Among the lines below, a stretch begins at the one with "triclinic La4Bi2Se9 (lanthanum" and ends at the one with "Calculations on LaMn₅Te₂Ir₁₀". Repeat that stretch exactly, ends included.

Dataset entries
◆ ◆ ◆ ◆

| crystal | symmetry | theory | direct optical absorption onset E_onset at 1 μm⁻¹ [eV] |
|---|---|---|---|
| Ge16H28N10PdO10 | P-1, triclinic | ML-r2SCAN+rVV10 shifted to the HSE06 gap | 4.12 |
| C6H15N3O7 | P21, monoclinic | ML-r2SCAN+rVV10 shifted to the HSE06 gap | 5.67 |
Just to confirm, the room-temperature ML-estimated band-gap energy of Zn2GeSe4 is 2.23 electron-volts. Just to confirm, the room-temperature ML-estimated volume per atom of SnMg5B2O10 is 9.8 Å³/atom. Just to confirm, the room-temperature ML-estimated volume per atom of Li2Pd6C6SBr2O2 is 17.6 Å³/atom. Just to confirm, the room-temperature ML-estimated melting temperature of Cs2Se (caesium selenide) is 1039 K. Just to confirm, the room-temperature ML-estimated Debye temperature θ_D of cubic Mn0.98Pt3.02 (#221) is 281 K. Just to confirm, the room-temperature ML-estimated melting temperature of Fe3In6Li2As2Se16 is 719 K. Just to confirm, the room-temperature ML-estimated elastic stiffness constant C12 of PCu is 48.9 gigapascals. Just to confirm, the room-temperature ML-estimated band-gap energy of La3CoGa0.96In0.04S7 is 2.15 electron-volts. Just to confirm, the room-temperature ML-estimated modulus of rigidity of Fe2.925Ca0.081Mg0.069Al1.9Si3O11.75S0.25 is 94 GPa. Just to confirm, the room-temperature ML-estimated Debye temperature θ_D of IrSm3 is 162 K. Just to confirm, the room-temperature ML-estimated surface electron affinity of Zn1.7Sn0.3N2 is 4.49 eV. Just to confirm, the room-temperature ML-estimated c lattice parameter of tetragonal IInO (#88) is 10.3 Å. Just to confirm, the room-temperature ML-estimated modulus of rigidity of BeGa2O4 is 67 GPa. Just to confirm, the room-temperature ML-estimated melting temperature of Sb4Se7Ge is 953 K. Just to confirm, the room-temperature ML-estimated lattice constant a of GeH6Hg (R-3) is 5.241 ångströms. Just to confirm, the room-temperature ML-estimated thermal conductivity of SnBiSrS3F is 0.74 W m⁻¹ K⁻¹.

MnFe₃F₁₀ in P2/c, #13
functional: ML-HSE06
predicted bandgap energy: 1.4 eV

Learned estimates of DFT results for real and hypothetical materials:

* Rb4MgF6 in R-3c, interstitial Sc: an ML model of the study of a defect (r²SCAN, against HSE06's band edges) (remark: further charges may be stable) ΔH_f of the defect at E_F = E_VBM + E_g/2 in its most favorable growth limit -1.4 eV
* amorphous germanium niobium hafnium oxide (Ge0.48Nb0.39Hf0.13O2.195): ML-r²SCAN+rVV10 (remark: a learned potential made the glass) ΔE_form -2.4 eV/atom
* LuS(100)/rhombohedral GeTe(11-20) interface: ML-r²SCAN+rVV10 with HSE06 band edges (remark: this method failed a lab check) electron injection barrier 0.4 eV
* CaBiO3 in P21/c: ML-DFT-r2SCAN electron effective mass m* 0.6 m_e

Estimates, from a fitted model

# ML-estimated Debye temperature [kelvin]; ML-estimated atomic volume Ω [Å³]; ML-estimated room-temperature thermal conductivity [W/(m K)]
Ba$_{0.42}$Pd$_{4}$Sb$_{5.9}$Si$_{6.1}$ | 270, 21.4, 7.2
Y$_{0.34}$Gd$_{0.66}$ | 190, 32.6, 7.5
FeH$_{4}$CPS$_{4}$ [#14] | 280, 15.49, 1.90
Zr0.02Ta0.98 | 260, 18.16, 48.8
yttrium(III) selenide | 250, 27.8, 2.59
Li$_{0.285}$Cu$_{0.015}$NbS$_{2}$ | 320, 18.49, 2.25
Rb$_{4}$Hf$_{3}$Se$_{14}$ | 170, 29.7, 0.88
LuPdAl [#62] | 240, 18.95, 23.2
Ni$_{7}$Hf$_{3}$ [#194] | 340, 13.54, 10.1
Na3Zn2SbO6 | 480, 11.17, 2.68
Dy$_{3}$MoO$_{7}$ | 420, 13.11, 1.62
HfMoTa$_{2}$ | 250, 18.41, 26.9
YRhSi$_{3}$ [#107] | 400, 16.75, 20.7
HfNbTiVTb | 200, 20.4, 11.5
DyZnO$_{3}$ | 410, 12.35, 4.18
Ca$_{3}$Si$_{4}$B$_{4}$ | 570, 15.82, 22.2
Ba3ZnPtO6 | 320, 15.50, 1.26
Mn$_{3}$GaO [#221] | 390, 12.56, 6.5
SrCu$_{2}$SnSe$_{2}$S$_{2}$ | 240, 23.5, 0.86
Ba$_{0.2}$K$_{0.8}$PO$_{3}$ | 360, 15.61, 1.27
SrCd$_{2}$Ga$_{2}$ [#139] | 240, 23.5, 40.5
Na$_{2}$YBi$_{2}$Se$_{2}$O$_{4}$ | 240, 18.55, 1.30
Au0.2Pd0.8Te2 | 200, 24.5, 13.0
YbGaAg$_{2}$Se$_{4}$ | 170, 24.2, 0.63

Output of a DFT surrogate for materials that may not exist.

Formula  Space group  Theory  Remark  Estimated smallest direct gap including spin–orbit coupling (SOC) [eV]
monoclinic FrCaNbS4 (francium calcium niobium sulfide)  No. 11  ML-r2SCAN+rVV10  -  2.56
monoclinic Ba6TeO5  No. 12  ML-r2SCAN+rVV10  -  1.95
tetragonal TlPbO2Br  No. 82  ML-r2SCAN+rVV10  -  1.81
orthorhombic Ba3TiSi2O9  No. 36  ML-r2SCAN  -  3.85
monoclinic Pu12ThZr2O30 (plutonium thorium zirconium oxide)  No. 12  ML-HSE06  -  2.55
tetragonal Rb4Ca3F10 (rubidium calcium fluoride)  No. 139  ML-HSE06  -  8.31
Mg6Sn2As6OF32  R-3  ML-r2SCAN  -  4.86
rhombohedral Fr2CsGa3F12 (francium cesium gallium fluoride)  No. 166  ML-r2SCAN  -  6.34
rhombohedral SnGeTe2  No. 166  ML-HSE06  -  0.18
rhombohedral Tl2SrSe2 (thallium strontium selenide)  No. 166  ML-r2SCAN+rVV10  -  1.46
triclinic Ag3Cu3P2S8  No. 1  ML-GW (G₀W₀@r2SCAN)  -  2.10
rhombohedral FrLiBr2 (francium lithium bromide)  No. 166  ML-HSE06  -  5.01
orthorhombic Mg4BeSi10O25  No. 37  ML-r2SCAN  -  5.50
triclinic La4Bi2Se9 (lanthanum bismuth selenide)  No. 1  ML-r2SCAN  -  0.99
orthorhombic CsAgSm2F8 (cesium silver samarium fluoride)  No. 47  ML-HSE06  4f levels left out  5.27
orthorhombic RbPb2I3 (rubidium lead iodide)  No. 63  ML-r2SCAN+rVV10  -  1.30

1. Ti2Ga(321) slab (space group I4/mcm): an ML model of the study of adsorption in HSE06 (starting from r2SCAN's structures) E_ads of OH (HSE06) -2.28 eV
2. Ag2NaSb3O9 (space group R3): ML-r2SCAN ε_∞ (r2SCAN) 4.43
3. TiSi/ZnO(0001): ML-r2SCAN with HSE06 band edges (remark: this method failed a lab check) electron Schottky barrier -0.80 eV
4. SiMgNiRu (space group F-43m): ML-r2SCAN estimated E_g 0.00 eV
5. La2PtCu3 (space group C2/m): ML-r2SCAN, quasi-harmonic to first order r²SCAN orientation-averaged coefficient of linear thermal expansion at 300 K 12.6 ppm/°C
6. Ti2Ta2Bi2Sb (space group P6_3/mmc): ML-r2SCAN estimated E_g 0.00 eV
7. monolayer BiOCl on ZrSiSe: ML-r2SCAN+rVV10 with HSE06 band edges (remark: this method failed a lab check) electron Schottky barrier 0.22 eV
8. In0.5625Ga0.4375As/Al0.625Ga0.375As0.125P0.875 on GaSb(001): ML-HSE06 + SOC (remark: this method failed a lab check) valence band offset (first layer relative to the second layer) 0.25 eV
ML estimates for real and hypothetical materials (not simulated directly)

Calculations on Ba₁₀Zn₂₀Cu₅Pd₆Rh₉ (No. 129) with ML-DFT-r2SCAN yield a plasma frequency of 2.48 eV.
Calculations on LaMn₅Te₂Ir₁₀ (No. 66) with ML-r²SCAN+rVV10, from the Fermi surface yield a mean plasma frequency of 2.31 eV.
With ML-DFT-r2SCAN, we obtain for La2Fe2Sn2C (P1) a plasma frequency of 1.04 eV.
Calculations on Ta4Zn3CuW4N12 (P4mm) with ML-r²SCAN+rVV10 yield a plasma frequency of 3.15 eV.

◆ ◆ ◆ ◆

Result for this task
triclinic La4Bi2Se9 (lanthanum bismuth selenide)  No. 1  ML-r2SCAN  -  0.99
orthorhombic CsAgSm2F8 (cesium silver samarium fluoride)  No. 47  ML-HSE06  4f levels left out  5.27
orthorhombic RbPb2I3 (rubidium lead iodide)  No. 63  ML-r2SCAN+rVV10  -  1.30

1. Ti2Ga(321) slab (space group I4/mcm): an ML model of the study of adsorption in HSE06 (starting from r2SCAN's structures) E_ads of OH (HSE06) -2.28 eV
2. Ag2NaSb3O9 (space group R3): ML-r2SCAN ε_∞ (r2SCAN) 4.43
3. TiSi/ZnO(0001): ML-r2SCAN with HSE06 band edges (remark: this method failed a lab check) electron Schottky barrier -0.80 eV
4. SiMgNiRu (space group F-43m): ML-r2SCAN estimated E_g 0.00 eV
5. La2PtCu3 (space group C2/m): ML-r2SCAN, quasi-harmonic to first order r²SCAN orientation-averaged coefficient of linear thermal expansion at 300 K 12.6 ppm/°C
6. Ti2Ta2Bi2Sb (space group P6_3/mmc): ML-r2SCAN estimated E_g 0.00 eV
7. monolayer BiOCl on ZrSiSe: ML-r2SCAN+rVV10 with HSE06 band edges (remark: this method failed a lab check) electron Schottky barrier 0.22 eV
8. In0.5625Ga0.4375As/Al0.625Ga0.375As0.125P0.875 on GaSb(001): ML-HSE06 + SOC (remark: this method failed a lab check) valence band offset (first layer relative to the second layer) 0.25 eV
ML estimates for real and hypothetical materials (not simulated directly)

Calculations on Ba₁₀Zn₂₀Cu₅Pd₆Rh₉ (No. 129) with ML-DFT-r2SCAN yield a plasma frequency of 2.48 eV.
Calculations on LaMn₅Te₂Ir₁₀ (No. 66) with ML-r²SCAN+rVV10, from the Fermi surface yield a mean plasma frequency of 2.31 eV.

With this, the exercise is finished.